▶ EXERCISE
Somewhere below are a line with "dissociation of adsorbed CH3O" and a later line with "the gas-phase dissociative". Output exactly those lines and all lines between them.

▶ INFORMATION SUPPLIED
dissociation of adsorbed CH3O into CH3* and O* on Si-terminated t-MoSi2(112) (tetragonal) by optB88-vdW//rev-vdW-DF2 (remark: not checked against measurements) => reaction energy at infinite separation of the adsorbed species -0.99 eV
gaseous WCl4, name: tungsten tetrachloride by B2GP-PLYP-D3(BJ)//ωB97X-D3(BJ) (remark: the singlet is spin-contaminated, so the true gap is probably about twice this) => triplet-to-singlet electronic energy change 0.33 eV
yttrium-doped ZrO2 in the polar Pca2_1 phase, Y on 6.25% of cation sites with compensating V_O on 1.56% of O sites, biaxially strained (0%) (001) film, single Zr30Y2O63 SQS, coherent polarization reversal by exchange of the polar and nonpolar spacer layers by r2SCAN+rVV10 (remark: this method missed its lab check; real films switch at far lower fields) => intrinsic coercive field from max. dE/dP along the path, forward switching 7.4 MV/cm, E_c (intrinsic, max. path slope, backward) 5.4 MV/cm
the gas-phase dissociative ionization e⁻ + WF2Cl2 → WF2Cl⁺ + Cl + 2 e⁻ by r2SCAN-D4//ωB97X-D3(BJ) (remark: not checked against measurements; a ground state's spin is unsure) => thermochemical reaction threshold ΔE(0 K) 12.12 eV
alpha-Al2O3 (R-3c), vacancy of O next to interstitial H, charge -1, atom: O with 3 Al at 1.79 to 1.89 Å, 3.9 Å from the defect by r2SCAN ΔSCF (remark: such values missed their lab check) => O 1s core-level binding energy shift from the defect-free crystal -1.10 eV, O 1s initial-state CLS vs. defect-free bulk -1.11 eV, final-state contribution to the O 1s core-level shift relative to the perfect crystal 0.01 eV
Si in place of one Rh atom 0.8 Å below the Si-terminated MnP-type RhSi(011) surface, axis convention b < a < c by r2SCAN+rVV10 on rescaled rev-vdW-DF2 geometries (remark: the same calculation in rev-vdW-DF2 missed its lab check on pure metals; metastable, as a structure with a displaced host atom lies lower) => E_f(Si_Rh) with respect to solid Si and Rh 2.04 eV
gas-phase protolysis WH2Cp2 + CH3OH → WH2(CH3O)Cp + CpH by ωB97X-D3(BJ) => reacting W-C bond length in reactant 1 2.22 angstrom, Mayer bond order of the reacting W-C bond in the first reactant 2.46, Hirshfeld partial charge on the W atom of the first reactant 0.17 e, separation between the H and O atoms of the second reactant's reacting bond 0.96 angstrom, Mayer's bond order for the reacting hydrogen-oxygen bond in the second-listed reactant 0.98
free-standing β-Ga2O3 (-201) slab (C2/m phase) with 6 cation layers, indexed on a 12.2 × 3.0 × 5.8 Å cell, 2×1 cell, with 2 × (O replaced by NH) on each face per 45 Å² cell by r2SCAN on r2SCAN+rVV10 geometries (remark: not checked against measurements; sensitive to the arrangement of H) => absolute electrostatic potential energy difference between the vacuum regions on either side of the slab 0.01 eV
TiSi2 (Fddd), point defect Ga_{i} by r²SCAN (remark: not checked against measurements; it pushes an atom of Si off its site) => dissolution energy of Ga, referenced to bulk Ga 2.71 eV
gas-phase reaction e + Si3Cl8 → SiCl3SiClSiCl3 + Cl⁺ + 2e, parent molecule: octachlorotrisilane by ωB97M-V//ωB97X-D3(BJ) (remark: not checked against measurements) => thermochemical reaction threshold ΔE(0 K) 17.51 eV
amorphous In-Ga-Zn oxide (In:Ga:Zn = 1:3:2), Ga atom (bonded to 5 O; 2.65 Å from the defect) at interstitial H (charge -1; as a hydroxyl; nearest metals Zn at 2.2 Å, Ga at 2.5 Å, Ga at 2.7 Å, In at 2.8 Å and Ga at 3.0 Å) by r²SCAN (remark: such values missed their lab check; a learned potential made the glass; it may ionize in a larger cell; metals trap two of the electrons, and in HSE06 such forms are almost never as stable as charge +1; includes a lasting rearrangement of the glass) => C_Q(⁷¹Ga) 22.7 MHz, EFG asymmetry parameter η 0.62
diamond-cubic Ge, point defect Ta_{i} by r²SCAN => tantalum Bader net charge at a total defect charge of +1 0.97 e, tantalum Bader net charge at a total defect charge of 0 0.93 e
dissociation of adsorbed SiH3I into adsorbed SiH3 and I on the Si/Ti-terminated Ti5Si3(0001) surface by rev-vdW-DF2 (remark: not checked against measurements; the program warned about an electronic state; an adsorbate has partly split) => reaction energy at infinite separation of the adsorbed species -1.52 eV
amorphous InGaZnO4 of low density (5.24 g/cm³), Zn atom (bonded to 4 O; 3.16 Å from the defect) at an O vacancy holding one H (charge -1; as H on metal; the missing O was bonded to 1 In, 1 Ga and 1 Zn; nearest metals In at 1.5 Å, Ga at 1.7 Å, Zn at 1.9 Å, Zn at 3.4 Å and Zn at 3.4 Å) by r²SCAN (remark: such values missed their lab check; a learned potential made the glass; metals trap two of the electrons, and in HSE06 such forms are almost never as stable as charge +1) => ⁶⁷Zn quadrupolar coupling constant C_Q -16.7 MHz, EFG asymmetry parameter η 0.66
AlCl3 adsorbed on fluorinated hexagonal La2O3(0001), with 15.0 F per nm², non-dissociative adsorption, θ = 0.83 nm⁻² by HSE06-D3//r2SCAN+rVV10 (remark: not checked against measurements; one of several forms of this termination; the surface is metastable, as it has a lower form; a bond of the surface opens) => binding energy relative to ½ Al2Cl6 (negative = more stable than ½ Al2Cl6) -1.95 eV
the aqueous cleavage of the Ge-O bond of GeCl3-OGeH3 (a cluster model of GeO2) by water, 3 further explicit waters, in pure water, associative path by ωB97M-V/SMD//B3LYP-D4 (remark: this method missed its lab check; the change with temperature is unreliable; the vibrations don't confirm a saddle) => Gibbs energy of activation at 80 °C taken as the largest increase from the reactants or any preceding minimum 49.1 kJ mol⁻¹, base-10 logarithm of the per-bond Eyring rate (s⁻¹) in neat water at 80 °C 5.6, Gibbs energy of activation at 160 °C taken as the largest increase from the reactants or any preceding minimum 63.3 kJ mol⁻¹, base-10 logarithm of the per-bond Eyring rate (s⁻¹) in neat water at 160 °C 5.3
--
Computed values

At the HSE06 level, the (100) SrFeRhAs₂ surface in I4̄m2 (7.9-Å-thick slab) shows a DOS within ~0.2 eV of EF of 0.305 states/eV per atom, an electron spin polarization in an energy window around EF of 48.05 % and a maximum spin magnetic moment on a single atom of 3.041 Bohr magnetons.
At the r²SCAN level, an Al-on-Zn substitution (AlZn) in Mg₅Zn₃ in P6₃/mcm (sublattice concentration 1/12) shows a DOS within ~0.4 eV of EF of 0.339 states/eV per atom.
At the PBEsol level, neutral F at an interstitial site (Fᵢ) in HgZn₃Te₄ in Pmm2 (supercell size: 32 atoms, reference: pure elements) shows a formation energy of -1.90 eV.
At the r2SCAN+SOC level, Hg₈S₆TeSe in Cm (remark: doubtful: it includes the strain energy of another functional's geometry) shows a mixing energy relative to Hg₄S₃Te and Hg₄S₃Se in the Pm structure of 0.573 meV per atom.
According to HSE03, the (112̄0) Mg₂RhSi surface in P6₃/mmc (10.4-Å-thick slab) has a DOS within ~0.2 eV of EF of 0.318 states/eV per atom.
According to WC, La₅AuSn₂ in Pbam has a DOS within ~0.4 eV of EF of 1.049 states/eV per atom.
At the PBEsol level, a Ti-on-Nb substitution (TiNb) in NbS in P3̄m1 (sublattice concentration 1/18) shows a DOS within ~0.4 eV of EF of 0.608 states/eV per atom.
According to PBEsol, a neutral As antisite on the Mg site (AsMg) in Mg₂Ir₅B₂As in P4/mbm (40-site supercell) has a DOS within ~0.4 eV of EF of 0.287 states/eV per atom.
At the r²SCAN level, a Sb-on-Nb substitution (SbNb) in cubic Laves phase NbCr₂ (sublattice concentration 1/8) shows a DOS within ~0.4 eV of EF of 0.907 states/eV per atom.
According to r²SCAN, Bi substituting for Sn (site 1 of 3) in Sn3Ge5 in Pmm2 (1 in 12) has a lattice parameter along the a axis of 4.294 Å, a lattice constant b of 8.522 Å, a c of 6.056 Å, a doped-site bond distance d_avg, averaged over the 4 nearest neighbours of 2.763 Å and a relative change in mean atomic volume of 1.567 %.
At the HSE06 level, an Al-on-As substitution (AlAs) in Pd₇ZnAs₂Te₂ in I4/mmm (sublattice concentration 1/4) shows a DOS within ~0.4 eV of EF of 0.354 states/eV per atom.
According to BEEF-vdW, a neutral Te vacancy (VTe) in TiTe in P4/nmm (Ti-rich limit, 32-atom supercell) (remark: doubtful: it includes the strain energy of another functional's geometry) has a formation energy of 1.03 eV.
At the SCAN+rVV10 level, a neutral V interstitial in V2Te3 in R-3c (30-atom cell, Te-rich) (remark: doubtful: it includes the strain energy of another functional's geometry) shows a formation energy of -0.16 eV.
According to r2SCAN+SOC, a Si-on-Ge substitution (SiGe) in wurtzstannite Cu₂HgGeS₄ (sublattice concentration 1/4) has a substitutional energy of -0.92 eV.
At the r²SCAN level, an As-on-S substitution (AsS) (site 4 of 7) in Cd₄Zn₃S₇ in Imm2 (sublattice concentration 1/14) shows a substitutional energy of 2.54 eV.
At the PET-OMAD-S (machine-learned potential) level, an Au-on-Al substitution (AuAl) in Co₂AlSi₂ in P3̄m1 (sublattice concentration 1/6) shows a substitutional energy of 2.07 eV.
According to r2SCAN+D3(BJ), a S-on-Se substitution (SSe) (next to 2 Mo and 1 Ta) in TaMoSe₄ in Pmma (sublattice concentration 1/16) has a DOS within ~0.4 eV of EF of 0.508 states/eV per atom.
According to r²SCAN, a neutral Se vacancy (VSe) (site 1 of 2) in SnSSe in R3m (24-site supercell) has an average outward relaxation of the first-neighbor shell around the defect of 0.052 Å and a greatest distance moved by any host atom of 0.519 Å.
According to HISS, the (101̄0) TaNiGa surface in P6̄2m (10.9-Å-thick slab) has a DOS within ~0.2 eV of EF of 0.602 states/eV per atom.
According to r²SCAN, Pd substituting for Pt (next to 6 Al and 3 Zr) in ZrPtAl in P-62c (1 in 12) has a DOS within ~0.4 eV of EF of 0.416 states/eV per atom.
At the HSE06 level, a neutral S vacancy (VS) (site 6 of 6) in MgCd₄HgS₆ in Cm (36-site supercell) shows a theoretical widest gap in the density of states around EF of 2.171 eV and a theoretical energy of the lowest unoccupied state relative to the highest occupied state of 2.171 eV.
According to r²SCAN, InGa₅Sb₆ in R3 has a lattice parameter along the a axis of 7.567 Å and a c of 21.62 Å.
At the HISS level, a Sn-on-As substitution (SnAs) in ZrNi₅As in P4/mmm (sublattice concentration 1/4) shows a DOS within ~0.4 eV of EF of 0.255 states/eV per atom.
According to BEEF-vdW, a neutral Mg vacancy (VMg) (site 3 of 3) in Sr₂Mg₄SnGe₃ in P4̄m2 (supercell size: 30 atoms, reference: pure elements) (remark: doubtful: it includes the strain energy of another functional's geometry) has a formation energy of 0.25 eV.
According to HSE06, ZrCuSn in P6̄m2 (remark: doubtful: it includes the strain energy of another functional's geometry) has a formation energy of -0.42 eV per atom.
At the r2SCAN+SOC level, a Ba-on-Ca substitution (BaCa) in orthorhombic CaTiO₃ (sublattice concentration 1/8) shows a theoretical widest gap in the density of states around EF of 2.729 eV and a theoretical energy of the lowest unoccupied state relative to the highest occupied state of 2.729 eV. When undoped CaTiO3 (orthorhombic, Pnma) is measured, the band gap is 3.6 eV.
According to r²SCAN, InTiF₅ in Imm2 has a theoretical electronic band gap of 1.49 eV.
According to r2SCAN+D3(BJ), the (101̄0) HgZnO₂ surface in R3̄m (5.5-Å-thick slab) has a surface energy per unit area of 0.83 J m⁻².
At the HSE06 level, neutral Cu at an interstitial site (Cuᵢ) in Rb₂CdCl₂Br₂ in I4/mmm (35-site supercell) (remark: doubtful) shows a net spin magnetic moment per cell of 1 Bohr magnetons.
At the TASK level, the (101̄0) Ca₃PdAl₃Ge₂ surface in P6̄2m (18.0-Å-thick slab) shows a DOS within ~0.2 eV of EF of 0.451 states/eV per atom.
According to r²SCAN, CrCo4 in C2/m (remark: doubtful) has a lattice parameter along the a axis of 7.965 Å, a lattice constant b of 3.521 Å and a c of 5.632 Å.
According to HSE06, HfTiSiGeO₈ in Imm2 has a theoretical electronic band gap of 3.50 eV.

▶ COMPLETED TASK
dissociation of adsorbed CH3O into CH3* and O* on Si-terminated t-MoSi2(112) (tetragonal) by optB88-vdW//rev-vdW-DF2 (remark: not checked against measurements) => reaction energy at infinite separation of the adsorbed species -0.99 eV
gaseous WCl4, name: tungsten tetrachloride by B2GP-PLYP-D3(BJ)//ωB97X-D3(BJ) (remark: the singlet is spin-contaminated, so the true gap is probably about twice this) => triplet-to-singlet electronic energy change 0.33 eV
yttrium-doped ZrO2 in the polar Pca2_1 phase, Y on 6.25% of cation sites with compensating V_O on 1.56% of O sites, biaxially strained (0%) (001) film, single Zr30Y2O63 SQS, coherent polarization reversal by exchange of the polar and nonpolar spacer layers by r2SCAN+rVV10 (remark: this method missed its lab check; real films switch at far lower fields) => intrinsic coercive field from max. dE/dP along the path, forward switching 7.4 MV/cm, E_c (intrinsic, max. path slope, backward) 5.4 MV/cm
the gas-phase dissociative ionization e⁻ + WF2Cl2 → WF2Cl⁺ + Cl + 2 e⁻ by r2SCAN-D4//ωB97X-D3(BJ) (remark: not checked against measurements; a ground state's spin is unsure) => thermochemical reaction threshold ΔE(0 K) 12.12 eV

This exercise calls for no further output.